**Exercise objective**
Going through the entries below, find how many lines hold "materials", then give that number alone.

------ Provided data ------

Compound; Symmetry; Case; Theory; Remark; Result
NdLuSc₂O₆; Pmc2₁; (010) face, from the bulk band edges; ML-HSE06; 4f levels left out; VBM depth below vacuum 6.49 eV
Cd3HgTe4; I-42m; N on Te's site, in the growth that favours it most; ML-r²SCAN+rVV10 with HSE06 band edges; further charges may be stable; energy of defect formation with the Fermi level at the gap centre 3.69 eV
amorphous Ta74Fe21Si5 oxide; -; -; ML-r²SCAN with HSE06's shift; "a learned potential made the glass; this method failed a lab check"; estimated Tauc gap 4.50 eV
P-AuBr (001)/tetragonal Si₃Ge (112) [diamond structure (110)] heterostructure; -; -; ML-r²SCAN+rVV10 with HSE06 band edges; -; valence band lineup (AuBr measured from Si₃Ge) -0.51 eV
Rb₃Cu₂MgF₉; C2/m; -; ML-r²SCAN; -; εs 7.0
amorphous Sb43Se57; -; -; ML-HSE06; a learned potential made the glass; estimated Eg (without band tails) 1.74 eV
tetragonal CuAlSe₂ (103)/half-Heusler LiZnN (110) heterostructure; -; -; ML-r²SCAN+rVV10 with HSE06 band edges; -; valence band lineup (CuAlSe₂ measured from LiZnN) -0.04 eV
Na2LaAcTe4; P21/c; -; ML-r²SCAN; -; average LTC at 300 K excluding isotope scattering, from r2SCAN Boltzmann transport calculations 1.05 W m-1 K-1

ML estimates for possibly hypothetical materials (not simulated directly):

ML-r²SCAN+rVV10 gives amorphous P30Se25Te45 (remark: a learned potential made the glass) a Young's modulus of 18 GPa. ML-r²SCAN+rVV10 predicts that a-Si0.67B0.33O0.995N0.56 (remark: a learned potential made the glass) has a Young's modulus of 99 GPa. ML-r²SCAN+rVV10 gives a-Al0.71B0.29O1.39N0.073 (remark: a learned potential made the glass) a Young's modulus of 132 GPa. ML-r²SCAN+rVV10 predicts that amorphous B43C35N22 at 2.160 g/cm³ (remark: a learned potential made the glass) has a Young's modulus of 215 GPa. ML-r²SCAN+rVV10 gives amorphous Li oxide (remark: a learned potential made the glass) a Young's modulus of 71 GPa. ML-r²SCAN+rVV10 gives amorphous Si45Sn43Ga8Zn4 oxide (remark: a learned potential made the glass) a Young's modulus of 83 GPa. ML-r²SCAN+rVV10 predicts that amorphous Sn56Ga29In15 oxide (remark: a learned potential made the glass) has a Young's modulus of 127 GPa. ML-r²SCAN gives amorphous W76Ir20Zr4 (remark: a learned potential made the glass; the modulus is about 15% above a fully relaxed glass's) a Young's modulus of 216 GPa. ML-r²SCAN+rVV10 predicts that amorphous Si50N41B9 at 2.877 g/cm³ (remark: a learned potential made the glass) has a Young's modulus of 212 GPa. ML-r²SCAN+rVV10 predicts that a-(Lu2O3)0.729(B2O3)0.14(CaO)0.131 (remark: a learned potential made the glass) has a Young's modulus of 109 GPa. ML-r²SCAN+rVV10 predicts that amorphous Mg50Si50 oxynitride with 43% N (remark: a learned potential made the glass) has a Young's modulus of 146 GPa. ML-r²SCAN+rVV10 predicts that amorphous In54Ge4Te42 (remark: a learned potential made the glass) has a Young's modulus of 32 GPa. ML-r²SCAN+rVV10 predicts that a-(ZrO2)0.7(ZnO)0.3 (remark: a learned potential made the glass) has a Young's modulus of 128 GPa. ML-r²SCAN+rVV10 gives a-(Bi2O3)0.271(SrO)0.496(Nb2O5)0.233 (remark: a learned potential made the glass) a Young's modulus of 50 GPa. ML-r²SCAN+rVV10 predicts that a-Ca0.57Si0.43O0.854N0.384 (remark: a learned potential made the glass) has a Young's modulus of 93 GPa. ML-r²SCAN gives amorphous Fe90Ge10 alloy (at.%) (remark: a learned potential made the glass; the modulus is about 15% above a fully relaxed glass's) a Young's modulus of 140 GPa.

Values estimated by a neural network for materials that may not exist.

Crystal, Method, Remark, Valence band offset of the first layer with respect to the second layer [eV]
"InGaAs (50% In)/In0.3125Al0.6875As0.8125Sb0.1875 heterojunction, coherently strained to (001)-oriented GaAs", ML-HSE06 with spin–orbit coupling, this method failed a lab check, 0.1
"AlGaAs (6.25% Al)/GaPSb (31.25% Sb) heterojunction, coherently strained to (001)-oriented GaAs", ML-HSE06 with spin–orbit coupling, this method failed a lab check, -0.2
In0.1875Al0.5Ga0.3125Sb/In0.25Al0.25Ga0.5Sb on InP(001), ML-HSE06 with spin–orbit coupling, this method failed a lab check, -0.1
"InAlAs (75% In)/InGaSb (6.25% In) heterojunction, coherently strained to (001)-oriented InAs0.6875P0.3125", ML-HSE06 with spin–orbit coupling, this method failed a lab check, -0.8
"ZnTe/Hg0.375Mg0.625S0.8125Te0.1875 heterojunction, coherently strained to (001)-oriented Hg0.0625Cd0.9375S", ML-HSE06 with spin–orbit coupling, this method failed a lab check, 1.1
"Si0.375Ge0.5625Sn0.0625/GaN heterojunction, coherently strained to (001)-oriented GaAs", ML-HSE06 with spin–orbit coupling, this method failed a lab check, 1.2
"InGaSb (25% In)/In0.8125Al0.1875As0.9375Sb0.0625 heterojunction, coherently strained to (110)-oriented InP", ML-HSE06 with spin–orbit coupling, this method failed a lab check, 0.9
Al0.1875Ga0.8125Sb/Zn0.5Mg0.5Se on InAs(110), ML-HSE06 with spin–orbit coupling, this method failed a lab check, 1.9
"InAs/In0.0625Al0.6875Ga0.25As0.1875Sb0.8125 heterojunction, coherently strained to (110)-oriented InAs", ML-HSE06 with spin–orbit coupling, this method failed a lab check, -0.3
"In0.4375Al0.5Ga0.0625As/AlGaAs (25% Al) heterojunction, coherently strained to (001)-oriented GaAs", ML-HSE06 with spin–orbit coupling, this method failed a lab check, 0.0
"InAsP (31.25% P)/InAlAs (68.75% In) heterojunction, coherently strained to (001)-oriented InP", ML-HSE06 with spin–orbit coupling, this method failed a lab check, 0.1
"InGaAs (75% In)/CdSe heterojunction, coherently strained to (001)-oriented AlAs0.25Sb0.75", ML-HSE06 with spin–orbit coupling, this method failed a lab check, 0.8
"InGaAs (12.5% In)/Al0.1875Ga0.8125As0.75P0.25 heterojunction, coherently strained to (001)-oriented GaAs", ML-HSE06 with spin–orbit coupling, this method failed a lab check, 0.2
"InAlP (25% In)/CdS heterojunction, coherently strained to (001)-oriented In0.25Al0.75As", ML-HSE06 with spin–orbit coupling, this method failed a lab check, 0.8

------

**Solution to the problem**
2